TRY IT.
Once the line containing "H 3.857 5.543 18.468" is found, retype it and each line after it through the last entry below, word for word, and nothing else.

(DATA SUPPLIED begins)

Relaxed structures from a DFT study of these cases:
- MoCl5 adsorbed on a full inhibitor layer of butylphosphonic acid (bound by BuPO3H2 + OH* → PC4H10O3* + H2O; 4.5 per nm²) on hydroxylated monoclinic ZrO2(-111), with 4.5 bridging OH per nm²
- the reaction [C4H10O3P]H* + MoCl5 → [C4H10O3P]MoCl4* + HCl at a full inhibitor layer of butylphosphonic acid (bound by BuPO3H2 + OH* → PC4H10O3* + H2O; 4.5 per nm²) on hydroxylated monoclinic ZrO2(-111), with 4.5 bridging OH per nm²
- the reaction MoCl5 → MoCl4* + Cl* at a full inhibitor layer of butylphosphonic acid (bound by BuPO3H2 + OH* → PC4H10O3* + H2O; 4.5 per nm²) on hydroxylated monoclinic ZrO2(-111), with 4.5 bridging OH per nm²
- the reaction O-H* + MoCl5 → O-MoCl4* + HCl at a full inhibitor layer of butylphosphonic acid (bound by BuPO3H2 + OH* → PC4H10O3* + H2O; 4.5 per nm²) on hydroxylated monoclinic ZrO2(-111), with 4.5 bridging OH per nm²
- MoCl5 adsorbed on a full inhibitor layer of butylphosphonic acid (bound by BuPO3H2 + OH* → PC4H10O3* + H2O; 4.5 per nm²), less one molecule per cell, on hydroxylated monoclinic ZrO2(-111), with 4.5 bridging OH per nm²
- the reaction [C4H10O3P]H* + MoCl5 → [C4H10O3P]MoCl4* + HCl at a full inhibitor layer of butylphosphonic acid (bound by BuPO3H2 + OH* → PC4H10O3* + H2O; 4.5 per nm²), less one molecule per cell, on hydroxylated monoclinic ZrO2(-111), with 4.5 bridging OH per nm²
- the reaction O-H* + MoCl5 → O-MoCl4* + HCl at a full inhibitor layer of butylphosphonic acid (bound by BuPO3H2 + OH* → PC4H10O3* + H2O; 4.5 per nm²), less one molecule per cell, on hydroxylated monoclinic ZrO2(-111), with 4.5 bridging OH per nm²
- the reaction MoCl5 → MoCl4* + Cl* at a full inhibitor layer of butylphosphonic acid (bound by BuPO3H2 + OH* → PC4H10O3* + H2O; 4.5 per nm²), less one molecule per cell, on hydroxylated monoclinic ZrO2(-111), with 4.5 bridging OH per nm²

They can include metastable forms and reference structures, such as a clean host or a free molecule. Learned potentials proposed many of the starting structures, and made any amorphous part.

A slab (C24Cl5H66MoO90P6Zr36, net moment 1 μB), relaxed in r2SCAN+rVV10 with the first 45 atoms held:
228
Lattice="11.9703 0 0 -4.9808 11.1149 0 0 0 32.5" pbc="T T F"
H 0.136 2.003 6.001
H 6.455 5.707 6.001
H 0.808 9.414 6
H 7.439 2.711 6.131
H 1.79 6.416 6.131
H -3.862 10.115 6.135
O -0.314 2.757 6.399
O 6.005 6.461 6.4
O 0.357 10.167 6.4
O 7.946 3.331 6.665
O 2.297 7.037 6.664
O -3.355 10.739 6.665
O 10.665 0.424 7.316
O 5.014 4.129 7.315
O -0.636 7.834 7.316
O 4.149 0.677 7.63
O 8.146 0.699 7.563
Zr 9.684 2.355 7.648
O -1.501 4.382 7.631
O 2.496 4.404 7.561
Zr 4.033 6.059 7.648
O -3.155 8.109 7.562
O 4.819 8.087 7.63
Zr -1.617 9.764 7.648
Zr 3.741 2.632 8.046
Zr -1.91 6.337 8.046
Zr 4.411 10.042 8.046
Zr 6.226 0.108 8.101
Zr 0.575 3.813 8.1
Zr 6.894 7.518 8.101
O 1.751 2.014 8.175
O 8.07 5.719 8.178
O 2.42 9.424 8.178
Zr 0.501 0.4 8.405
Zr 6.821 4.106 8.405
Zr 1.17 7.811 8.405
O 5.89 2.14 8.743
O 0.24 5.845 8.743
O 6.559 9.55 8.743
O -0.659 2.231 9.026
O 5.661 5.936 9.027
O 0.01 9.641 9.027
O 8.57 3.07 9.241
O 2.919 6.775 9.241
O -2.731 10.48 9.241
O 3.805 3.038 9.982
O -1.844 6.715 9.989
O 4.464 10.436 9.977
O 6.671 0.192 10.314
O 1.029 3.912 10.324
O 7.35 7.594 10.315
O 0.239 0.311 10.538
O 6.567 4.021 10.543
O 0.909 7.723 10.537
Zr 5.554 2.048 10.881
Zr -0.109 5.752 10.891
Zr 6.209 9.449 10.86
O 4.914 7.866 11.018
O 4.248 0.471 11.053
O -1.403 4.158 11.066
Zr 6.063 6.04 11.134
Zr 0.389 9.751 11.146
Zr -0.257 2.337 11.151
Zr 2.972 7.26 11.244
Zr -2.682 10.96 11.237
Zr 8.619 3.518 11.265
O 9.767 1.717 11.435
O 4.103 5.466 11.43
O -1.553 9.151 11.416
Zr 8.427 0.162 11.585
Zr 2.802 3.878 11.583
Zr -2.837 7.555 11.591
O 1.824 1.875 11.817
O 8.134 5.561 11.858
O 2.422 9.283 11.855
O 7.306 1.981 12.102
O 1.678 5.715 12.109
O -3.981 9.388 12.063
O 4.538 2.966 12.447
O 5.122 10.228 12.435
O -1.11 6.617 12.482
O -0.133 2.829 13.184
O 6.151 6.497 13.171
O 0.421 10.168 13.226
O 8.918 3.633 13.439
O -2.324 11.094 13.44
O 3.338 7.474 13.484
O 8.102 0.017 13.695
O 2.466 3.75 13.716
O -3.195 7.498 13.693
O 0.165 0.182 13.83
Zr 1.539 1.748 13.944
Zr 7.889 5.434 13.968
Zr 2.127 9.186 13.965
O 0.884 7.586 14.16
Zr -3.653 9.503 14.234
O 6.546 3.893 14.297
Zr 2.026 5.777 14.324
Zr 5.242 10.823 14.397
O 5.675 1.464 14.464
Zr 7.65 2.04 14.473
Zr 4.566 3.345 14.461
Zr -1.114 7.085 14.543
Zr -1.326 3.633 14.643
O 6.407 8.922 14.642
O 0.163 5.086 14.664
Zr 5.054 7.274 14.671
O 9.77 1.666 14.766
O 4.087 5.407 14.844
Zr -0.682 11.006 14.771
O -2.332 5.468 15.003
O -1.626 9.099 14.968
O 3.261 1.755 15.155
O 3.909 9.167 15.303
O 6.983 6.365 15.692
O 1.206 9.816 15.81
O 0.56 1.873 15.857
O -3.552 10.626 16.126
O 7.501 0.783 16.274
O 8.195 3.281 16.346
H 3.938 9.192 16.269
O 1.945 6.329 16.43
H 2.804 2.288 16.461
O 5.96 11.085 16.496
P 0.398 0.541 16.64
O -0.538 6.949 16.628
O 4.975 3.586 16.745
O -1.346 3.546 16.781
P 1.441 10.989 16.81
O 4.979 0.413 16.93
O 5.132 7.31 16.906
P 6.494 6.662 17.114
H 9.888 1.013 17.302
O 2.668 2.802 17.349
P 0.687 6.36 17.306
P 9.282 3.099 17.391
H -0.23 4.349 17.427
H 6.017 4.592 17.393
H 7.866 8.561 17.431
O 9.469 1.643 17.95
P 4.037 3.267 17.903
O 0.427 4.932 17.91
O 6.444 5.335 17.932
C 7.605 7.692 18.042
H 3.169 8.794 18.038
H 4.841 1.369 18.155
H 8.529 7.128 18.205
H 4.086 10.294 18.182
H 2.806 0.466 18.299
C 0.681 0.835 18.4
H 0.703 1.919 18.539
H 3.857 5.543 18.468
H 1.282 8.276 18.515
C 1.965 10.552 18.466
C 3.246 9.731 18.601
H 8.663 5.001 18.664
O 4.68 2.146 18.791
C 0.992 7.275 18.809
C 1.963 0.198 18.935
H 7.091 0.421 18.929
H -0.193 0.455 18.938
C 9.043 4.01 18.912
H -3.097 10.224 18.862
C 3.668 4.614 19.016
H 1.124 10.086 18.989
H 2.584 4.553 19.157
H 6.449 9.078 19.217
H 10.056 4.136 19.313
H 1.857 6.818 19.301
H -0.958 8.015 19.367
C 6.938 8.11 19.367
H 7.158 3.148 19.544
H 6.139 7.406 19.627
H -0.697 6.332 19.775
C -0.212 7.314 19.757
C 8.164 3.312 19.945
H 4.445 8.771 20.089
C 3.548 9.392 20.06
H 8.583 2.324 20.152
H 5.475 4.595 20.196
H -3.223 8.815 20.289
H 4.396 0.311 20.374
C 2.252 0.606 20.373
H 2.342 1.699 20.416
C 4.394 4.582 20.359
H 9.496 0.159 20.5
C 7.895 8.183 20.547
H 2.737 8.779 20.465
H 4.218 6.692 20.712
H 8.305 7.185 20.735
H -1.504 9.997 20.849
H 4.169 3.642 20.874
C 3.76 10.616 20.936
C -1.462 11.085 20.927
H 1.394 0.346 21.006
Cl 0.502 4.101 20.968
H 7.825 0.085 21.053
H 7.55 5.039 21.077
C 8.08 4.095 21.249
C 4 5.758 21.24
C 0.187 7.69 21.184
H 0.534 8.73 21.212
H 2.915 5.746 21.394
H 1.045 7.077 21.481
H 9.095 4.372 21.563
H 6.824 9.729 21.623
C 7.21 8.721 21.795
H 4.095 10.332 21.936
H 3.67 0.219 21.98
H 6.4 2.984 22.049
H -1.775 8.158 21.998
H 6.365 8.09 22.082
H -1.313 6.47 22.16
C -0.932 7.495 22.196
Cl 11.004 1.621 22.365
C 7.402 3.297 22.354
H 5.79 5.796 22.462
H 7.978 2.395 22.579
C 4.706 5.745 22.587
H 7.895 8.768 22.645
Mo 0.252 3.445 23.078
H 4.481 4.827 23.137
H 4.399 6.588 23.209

(DATA SUPPLIED ends)

SOLUTION FOR THIS PROBLEM.
H 3.857 5.543 18.468
H 1.282 8.276 18.515
C 1.965 10.552 18.466
C 3.246 9.731 18.601
H 8.663 5.001 18.664
O 4.68 2.146 18.791
C 0.992 7.275 18.809
C 1.963 0.198 18.935
H 7.091 0.421 18.929
H -0.193 0.455 18.938
C 9.043 4.01 18.912
H -3.097 10.224 18.862
C 3.668 4.614 19.016
H 1.124 10.086 18.989
H 2.584 4.553 19.157
H 6.449 9.078 19.217
H 10.056 4.136 19.313
H 1.857 6.818 19.301
H -0.958 8.015 19.367
C 6.938 8.11 19.367
H 7.158 3.148 19.544
H 6.139 7.406 19.627
H -0.697 6.332 19.775
C -0.212 7.314 19.757
C 8.164 3.312 19.945
H 4.445 8.771 20.089
C 3.548 9.392 20.06
H 8.583 2.324 20.152
H 5.475 4.595 20.196
H -3.223 8.815 20.289
H 4.396 0.311 20.374
C 2.252 0.606 20.373
H 2.342 1.699 20.416
C 4.394 4.582 20.359
H 9.496 0.159 20.5
C 7.895 8.183 20.547
H 2.737 8.779 20.465
H 4.218 6.692 20.712
H 8.305 7.185 20.735
H -1.504 9.997 20.849
H 4.169 3.642 20.874
C 3.76 10.616 20.936
C -1.462 11.085 20.927
H 1.394 0.346 21.006
Cl 0.502 4.101 20.968
H 7.825 0.085 21.053
H 7.55 5.039 21.077
C 8.08 4.095 21.249
C 4 5.758 21.24
C 0.187 7.69 21.184
H 0.534 8.73 21.212
H 2.915 5.746 21.394
H 1.045 7.077 21.481
H 9.095 4.372 21.563
H 6.824 9.729 21.623
C 7.21 8.721 21.795
H 4.095 10.332 21.936
H 3.67 0.219 21.98
H 6.4 2.984 22.049
H -1.775 8.158 21.998
H 6.365 8.09 22.082
H -1.313 6.47 22.16
C -0.932 7.495 22.196
Cl 11.004 1.621 22.365
C 7.402 3.297 22.354
H 5.79 5.796 22.462
H 7.978 2.395 22.579
C 4.706 5.745 22.587
H 7.895 8.768 22.645
Mo 0.252 3.445 23.078
H 4.481 4.827 23.137
H 4.399 6.588 23.209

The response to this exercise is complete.